What you are asked to do: Using the entries that follow, write out the line containing "LC-ωPBE-D3(BJ)/SMD//B3LYP-D4 run on", the line containing "ωB97M(2)//PBE0-D3(BJ) run on", and every line between them, exactly and nothing else.

Records for this exercise below:

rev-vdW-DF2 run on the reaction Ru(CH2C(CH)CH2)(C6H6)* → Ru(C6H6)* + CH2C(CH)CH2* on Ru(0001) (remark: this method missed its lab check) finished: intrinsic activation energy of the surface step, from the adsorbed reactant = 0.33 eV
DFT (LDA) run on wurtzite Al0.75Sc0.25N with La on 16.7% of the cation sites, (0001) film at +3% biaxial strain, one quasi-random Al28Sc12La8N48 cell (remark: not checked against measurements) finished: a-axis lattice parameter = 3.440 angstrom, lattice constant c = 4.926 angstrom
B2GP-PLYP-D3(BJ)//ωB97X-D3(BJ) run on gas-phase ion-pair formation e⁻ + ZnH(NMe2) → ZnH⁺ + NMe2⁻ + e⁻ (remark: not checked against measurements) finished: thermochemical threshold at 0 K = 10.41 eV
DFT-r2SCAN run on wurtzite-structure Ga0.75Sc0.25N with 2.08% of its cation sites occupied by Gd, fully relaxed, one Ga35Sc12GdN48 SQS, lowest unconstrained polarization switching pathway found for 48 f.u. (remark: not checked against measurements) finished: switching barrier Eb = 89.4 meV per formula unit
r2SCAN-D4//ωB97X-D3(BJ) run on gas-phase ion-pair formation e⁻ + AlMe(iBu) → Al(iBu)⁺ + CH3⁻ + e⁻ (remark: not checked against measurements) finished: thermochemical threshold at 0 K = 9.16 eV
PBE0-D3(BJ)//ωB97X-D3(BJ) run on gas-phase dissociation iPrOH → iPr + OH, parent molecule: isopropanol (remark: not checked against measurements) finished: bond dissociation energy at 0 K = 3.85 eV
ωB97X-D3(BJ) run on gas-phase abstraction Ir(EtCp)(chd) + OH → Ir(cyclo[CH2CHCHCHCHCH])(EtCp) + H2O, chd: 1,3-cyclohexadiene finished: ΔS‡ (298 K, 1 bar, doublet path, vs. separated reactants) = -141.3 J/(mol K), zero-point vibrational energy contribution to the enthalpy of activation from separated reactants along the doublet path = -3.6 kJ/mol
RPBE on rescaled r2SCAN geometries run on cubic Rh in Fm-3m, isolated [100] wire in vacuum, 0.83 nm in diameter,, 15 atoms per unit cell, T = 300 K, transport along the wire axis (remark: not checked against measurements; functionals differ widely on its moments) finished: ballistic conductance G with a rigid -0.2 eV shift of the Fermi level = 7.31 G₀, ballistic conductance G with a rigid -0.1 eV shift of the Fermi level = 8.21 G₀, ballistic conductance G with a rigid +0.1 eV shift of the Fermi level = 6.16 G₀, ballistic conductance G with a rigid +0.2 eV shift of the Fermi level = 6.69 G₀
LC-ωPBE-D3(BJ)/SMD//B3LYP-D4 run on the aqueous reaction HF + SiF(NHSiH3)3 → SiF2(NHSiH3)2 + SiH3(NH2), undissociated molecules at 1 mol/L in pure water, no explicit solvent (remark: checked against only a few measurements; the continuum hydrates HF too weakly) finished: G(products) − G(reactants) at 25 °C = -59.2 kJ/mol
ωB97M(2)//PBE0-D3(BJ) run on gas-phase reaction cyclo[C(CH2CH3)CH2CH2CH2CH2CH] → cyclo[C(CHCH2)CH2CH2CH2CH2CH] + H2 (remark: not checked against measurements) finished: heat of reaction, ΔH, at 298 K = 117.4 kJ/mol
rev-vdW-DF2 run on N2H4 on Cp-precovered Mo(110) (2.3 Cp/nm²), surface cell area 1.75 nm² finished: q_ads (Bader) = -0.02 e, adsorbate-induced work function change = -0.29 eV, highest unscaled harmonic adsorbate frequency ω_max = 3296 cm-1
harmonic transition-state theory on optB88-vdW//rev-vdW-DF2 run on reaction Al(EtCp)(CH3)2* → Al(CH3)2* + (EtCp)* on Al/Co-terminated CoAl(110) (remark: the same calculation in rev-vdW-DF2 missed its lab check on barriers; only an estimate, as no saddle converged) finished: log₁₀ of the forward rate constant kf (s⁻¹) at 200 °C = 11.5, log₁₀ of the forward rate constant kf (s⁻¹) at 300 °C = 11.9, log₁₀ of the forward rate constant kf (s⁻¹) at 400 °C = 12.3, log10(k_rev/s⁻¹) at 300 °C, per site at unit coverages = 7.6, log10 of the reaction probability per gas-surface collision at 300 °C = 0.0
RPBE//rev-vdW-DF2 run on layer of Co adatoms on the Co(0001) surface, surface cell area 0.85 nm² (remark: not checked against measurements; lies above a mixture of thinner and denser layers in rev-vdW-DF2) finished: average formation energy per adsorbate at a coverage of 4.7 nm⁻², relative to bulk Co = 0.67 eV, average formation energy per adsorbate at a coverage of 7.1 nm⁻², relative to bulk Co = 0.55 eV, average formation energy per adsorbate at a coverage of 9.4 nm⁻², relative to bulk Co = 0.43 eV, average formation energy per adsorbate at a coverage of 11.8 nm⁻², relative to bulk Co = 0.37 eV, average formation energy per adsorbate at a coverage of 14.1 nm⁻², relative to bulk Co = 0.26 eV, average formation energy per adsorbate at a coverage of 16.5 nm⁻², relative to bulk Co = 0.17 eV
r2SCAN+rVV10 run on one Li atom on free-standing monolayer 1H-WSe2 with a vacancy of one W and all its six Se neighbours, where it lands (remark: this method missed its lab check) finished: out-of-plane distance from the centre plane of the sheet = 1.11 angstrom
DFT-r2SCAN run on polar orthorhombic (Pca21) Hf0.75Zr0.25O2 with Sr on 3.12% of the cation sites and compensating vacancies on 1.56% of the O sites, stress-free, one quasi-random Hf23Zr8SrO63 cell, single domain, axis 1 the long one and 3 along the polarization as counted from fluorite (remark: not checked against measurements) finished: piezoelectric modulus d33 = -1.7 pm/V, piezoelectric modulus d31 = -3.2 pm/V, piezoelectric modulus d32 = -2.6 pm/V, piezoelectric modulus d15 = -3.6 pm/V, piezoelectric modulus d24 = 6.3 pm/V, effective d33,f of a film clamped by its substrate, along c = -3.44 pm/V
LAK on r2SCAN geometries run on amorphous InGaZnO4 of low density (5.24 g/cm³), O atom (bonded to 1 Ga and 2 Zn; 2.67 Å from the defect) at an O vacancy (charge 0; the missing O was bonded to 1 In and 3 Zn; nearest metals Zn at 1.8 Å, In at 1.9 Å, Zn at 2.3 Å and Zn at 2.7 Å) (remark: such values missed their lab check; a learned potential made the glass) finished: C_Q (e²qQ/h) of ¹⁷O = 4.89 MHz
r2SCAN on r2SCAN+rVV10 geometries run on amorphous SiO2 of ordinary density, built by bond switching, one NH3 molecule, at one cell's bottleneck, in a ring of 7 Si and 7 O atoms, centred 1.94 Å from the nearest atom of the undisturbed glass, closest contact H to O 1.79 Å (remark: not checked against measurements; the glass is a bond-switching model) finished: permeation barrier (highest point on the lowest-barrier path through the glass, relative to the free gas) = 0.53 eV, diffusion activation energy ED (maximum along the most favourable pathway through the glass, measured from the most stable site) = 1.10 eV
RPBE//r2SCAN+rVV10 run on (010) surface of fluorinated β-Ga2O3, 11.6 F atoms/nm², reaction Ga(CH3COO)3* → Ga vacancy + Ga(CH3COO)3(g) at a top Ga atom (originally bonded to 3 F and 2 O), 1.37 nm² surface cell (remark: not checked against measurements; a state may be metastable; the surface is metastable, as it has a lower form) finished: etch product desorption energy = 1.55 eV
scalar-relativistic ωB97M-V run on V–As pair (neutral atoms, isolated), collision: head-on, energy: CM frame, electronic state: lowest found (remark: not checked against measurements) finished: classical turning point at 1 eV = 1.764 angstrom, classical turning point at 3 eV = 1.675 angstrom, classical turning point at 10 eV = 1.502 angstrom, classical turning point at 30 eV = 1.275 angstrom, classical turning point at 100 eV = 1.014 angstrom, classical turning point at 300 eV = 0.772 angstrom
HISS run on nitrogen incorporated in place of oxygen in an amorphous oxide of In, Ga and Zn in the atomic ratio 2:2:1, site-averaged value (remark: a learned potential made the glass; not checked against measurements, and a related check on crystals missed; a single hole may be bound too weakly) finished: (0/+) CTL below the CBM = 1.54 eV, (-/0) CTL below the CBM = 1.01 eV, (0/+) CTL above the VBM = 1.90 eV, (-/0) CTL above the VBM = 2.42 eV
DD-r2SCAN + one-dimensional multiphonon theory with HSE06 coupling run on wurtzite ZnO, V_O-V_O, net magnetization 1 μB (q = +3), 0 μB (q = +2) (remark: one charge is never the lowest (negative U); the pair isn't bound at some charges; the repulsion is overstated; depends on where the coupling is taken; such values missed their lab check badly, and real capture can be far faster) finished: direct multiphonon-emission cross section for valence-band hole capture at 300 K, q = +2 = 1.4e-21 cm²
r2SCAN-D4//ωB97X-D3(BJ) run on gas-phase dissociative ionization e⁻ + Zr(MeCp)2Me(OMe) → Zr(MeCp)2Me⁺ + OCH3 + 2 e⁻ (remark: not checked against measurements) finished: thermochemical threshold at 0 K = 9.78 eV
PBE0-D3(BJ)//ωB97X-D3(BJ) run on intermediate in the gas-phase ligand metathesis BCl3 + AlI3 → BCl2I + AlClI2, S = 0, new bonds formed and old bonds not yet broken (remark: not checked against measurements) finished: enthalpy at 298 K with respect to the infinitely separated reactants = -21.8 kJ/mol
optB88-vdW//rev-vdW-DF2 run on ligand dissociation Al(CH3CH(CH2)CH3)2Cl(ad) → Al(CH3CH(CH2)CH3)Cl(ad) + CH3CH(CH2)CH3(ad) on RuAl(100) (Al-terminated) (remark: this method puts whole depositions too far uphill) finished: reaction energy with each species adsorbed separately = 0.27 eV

End of Records for this exercise.
Records for this exercise below:

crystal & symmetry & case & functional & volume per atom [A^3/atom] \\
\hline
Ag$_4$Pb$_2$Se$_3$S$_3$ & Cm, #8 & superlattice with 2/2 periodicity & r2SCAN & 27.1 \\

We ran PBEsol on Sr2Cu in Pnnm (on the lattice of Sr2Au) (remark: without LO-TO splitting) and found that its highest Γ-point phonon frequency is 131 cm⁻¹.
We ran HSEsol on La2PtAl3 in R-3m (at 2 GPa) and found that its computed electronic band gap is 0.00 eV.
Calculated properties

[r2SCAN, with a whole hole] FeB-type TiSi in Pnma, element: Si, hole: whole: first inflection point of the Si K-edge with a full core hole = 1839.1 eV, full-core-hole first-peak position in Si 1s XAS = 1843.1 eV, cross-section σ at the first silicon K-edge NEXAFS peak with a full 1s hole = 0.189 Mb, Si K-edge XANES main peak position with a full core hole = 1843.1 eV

End of Records for this exercise.
Records for this exercise below:

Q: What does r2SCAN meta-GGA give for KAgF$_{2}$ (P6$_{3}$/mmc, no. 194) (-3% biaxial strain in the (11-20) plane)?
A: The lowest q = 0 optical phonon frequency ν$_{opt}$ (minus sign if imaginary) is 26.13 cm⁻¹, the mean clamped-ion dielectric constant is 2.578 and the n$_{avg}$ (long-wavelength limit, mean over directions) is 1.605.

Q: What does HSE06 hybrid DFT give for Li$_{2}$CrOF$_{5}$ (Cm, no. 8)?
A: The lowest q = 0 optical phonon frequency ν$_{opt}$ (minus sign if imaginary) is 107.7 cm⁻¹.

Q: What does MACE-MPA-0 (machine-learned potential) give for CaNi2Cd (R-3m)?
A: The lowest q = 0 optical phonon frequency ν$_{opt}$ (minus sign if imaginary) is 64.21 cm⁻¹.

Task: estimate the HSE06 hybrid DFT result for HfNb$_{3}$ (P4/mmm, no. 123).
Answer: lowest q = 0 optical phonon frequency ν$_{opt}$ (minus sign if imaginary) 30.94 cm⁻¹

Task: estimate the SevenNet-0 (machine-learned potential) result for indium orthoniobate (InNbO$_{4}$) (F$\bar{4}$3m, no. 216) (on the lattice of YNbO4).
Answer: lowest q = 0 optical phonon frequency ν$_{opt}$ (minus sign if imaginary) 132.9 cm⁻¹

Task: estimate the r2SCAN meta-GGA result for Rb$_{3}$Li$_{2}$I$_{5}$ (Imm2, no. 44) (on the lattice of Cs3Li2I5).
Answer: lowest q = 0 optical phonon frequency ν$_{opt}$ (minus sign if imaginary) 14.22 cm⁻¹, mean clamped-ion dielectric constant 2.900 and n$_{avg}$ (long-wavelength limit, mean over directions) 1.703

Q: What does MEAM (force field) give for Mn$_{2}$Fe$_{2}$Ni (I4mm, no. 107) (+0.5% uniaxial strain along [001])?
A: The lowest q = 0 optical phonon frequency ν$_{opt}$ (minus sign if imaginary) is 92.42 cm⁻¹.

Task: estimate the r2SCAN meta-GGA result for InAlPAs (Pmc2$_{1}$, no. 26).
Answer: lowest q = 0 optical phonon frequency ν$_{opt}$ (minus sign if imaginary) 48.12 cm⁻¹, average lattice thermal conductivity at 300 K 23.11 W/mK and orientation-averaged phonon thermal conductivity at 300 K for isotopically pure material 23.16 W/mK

End of Records for this exercise.

Output for this task:
LC-ωPBE-D3(BJ)/SMD//B3LYP-D4 run on the aqueous reaction HF + SiF(NHSiH3)3 → SiF2(NHSiH3)2 + SiH3(NH2), undissociated molecules at 1 mol/L in pure water, no explicit solvent (remark: checked against only a few measurements; the continuum hydrates HF too weakly) finished: G(products) − G(reactants) at 25 °C = -59.2 kJ/mol
ωB97M(2)//PBE0-D3(BJ) run on gas-phase reaction cyclo[C(CH2CH3)CH2CH2CH2CH2CH] → cyclo[C(CHCH2)CH2CH2CH2CH2CH] + H2 (remark: not checked against measurements) finished: heat of reaction, ΔH, at 298 K = 117.4 kJ/mol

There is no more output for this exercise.